Using the listing below, copy exactly the lines from the one containing "ScMn2Sn2 (I4/mmm); ML-r2SCAN;" to the one containing "caesium selenide (Cs$_2$Se)", both lines included, and no others.

● **Data**

+--

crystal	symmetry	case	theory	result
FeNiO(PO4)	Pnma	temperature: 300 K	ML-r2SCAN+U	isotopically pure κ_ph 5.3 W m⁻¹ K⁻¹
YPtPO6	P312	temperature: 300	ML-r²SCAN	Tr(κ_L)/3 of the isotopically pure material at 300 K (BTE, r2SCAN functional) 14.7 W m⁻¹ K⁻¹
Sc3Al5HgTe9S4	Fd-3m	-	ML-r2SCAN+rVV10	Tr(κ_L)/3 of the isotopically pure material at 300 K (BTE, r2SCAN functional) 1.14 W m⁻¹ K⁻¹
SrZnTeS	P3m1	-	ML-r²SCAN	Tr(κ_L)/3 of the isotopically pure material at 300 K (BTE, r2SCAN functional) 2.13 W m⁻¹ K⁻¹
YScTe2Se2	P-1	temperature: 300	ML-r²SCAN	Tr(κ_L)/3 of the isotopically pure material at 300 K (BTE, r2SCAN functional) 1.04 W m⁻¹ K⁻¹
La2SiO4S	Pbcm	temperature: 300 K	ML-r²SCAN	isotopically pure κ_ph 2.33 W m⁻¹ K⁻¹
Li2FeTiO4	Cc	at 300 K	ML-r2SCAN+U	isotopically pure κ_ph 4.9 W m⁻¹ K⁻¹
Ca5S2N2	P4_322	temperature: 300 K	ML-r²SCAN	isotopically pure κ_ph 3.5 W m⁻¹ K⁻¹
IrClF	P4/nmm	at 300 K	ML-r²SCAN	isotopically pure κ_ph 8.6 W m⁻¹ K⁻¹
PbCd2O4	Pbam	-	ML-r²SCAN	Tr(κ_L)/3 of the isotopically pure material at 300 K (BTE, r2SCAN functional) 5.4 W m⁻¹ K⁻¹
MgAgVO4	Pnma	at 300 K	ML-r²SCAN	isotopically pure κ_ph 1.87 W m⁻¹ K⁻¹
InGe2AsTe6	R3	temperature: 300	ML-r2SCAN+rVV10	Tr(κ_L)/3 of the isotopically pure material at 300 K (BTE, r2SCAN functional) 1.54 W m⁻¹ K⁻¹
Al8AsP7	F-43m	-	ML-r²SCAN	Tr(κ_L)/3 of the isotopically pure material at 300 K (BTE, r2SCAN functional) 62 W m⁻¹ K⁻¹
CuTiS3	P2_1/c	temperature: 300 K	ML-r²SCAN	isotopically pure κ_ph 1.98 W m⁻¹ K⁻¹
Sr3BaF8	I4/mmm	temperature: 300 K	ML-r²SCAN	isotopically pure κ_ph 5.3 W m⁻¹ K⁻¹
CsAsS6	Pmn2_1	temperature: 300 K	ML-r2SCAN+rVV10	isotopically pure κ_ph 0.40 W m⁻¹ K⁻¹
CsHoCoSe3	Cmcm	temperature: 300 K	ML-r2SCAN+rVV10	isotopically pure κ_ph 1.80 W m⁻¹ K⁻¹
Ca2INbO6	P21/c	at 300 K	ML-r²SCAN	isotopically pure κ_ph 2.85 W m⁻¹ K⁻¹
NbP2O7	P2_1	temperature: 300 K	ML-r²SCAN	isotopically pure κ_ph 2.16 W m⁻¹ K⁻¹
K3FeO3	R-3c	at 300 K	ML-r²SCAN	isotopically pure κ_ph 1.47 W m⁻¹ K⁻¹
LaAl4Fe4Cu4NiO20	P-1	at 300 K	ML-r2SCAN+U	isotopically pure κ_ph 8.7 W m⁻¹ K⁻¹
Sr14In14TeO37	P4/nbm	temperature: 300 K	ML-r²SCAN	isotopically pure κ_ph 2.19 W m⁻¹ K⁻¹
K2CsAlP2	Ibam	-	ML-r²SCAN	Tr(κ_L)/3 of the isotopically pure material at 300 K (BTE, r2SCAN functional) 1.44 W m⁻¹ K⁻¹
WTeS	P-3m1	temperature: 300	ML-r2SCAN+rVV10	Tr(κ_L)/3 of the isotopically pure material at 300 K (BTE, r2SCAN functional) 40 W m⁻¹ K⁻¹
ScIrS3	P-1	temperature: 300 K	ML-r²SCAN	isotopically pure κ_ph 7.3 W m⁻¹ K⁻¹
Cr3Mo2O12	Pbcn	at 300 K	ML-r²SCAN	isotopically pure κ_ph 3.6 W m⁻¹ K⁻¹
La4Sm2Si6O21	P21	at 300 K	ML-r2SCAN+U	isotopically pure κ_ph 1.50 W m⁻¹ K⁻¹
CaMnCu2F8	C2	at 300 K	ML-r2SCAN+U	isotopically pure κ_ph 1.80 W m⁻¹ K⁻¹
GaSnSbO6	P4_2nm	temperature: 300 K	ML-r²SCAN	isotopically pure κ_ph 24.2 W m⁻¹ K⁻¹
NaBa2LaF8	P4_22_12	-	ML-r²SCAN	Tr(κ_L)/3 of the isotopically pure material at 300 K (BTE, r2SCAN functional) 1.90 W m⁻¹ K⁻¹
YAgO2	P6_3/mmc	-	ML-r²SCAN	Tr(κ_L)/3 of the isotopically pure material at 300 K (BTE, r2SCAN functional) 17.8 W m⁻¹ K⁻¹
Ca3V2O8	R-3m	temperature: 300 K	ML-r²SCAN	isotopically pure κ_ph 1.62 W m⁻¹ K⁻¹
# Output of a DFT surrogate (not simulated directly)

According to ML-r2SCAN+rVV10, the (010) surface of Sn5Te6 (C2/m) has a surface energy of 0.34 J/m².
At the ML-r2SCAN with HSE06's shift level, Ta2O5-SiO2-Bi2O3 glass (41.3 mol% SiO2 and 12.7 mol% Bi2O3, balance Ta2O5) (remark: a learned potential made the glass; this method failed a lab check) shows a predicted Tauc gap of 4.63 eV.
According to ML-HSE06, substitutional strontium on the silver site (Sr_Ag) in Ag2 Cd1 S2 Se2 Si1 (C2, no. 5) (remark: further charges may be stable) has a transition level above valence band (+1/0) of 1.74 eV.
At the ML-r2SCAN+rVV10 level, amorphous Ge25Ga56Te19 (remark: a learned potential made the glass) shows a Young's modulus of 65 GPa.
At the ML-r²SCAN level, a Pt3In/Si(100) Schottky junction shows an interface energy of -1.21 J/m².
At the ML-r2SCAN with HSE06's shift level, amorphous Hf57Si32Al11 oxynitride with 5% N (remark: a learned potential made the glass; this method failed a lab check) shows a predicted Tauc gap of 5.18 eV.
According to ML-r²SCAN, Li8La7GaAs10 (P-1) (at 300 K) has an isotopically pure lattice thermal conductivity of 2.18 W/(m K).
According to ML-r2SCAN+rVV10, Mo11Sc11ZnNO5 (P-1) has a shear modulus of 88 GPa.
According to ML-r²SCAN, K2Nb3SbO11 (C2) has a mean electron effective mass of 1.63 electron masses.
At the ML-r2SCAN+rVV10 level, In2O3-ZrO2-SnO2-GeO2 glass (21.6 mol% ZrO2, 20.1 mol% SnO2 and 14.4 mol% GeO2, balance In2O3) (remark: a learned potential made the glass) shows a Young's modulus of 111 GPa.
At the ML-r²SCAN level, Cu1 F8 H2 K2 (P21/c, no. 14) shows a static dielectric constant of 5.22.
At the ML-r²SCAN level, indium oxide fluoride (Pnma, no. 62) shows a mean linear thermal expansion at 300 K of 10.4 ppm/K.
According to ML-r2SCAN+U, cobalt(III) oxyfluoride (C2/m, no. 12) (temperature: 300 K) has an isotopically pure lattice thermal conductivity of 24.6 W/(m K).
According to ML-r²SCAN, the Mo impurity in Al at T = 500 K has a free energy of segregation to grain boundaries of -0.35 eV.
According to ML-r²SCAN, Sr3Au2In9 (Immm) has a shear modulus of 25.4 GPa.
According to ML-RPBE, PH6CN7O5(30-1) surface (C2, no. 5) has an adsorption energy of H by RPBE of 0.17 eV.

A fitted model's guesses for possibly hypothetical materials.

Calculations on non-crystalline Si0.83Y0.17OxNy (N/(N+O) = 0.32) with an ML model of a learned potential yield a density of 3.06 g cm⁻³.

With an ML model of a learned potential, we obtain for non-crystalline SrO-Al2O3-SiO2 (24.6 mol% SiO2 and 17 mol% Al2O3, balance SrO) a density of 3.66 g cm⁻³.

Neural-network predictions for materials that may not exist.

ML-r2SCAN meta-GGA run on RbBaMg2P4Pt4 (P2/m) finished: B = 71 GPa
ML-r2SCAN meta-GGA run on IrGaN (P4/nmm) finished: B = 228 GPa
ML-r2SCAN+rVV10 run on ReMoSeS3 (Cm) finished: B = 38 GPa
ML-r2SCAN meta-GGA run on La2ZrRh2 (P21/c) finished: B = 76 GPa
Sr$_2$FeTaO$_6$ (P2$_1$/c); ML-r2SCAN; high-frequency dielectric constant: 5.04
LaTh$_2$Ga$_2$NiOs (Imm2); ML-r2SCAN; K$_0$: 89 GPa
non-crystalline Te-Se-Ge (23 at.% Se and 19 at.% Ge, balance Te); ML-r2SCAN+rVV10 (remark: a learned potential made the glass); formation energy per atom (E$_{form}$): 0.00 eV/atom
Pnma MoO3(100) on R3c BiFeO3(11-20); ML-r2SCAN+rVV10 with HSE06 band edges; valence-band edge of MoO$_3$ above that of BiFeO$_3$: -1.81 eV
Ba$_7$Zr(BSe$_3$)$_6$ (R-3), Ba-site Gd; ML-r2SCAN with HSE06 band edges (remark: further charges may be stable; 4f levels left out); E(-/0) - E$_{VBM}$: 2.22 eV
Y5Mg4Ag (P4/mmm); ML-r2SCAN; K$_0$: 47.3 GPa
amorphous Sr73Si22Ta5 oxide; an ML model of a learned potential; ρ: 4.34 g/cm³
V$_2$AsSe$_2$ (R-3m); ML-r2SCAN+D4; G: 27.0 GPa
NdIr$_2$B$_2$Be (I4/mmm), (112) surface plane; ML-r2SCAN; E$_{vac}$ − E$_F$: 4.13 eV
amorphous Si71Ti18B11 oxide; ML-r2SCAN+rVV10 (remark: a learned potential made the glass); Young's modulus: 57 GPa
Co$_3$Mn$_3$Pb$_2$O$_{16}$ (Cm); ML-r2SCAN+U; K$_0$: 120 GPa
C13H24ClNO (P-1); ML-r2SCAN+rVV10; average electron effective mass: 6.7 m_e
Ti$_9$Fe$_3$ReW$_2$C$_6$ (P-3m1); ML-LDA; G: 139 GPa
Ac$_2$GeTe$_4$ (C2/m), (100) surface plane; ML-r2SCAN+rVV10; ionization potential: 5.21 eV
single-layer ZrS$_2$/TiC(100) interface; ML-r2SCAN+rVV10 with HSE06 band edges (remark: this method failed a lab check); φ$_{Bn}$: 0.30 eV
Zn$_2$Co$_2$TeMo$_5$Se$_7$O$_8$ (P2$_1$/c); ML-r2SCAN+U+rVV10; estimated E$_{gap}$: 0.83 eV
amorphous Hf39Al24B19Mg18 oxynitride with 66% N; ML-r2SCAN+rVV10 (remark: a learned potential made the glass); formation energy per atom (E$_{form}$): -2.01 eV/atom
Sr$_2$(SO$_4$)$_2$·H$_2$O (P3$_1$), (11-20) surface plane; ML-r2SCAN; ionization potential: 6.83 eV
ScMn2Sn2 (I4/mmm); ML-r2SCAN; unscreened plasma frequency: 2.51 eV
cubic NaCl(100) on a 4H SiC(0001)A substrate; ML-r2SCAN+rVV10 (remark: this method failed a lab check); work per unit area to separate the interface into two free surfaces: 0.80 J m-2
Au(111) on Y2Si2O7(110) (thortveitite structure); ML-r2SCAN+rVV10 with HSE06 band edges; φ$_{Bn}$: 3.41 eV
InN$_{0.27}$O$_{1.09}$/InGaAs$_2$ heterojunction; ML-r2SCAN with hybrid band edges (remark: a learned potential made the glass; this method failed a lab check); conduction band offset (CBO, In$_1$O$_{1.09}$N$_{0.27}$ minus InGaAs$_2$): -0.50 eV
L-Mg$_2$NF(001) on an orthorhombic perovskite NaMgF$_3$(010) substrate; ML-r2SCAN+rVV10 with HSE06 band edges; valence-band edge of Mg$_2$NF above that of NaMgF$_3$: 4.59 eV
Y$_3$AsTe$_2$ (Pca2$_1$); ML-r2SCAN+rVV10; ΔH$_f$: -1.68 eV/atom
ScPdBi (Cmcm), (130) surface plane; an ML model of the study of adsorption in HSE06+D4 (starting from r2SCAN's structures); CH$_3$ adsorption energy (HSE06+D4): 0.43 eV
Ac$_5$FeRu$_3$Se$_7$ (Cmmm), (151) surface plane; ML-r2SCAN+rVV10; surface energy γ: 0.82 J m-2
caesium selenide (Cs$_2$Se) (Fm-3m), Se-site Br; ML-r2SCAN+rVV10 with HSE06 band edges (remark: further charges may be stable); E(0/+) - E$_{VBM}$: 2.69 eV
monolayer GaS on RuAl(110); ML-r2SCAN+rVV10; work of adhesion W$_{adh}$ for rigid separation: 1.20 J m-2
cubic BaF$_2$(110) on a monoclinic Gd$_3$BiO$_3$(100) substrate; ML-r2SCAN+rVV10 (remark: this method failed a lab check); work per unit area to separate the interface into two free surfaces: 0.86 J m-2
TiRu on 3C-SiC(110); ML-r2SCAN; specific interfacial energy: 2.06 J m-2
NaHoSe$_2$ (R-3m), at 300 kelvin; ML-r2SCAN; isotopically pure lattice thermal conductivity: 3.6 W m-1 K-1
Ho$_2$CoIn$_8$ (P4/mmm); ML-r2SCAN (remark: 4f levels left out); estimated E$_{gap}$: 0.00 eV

+--

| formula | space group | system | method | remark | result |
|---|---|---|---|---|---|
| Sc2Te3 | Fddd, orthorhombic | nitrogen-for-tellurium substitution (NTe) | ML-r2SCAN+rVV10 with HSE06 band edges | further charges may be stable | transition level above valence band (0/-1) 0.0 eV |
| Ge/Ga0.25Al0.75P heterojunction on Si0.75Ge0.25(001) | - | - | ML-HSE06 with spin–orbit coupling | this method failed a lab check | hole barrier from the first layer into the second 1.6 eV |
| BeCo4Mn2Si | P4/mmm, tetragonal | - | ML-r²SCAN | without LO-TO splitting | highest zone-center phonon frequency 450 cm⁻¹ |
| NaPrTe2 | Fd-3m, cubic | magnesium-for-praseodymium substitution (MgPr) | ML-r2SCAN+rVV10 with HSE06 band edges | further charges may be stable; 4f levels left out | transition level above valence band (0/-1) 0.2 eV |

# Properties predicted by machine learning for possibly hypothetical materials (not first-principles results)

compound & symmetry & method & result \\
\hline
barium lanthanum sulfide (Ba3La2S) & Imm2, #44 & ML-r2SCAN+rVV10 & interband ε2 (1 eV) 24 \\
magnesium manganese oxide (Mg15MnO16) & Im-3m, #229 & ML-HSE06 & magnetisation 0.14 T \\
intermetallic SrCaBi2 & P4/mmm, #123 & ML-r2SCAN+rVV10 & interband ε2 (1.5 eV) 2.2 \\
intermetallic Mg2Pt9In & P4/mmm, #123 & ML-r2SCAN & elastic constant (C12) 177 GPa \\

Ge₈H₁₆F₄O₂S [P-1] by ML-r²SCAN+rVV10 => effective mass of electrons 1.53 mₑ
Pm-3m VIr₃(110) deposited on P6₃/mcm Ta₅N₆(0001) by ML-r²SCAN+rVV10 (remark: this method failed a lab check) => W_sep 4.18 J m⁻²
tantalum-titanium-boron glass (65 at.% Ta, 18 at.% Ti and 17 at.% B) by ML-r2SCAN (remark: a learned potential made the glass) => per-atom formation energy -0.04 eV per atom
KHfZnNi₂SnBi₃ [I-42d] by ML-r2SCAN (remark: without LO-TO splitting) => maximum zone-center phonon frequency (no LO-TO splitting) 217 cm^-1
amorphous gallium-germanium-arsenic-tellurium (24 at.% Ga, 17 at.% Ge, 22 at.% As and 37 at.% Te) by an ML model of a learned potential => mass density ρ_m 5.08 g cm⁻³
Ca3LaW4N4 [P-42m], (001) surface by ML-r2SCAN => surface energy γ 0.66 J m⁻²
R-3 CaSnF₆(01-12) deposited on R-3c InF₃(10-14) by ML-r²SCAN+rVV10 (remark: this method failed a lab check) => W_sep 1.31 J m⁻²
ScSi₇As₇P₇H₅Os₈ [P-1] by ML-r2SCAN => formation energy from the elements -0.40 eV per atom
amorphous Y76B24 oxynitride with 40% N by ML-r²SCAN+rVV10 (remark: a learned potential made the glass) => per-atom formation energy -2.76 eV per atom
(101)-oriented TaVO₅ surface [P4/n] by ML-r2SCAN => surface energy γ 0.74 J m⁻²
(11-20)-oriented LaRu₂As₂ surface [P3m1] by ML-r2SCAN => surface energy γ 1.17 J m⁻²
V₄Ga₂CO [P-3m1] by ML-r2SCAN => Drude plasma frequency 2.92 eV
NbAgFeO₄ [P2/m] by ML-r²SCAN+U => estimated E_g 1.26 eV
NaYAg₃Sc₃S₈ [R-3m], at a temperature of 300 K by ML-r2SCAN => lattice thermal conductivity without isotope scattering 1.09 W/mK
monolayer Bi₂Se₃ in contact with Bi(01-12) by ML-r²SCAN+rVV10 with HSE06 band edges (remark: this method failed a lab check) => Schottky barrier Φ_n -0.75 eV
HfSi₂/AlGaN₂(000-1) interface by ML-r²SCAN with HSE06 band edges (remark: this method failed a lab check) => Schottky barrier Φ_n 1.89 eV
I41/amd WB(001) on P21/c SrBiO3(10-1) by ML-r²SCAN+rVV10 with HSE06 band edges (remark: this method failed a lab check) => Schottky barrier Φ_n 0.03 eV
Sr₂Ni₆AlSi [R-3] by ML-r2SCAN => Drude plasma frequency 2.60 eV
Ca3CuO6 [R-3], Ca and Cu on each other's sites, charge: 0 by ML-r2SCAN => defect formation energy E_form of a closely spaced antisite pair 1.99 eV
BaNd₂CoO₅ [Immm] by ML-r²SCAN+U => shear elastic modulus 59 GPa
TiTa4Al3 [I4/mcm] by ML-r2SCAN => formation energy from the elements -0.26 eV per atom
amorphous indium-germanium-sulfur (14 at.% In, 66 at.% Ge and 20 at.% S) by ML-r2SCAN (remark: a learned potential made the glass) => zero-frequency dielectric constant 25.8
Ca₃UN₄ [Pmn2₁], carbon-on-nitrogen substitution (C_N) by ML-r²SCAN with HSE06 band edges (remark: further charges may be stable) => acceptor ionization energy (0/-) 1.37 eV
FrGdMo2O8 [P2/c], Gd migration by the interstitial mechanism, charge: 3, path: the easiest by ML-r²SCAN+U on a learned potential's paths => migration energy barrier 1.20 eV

+--

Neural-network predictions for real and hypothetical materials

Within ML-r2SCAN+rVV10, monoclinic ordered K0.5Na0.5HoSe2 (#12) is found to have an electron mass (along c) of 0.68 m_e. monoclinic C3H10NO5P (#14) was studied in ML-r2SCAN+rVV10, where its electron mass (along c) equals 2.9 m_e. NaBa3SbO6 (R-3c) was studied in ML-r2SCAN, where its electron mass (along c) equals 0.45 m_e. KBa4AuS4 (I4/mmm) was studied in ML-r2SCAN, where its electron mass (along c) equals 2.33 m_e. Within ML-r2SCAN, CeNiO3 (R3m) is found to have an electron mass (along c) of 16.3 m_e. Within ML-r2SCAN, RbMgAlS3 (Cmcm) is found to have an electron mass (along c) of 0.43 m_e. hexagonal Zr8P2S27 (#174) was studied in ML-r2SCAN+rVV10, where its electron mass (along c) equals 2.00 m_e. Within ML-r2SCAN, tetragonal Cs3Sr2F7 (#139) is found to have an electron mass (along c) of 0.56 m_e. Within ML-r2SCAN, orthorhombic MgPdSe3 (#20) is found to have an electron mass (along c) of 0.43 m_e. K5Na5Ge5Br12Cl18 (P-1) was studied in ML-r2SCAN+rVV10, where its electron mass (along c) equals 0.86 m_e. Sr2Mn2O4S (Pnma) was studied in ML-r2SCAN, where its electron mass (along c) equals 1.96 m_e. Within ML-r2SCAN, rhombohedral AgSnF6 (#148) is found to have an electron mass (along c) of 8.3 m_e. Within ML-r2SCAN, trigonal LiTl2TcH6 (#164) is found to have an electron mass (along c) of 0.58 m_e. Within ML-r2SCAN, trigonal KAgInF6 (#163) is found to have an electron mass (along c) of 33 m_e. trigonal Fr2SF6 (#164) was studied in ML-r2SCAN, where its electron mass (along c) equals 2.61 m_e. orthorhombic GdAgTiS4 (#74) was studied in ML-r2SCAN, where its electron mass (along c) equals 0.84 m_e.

+--

● **Result of the task**
ScMn2Sn2 (I4/mmm); ML-r2SCAN; unscreened plasma frequency: 2.51 eV
cubic NaCl(100) on a 4H SiC(0001)A substrate; ML-r2SCAN+rVV10 (remark: this method failed a lab check); work per unit area to separate the interface into two free surfaces: 0.80 J m-2
Au(111) on Y2Si2O7(110) (thortveitite structure); ML-r2SCAN+rVV10 with HSE06 band edges; φ$_{Bn}$: 3.41 eV
InN$_{0.27}$O$_{1.09}$/InGaAs$_2$ heterojunction; ML-r2SCAN with hybrid band edges (remark: a learned potential made the glass; this method failed a lab check); conduction band offset (CBO, In$_1$O$_{1.09}$N$_{0.27}$ minus InGaAs$_2$): -0.50 eV
L-Mg$_2$NF(001) on an orthorhombic perovskite NaMgF$_3$(010) substrate; ML-r2SCAN+rVV10 with HSE06 band edges; valence-band edge of Mg$_2$NF above that of NaMgF$_3$: 4.59 eV
Y$_3$AsTe$_2$ (Pca2$_1$); ML-r2SCAN+rVV10; ΔH$_f$: -1.68 eV/atom
ScPdBi (Cmcm), (130) surface plane; an ML model of the study of adsorption in HSE06+D4 (starting from r2SCAN's structures); CH$_3$ adsorption energy (HSE06+D4): 0.43 eV
Ac$_5$FeRu$_3$Se$_7$ (Cmmm), (151) surface plane; ML-r2SCAN+rVV10; surface energy γ: 0.82 J m-2
caesium selenide (Cs$_2$Se) (Fm-3m), Se-site Br; ML-r2SCAN+rVV10 with HSE06 band edges (remark: further charges may be stable); E(0/+) - E$_{VBM}$: 2.69 eV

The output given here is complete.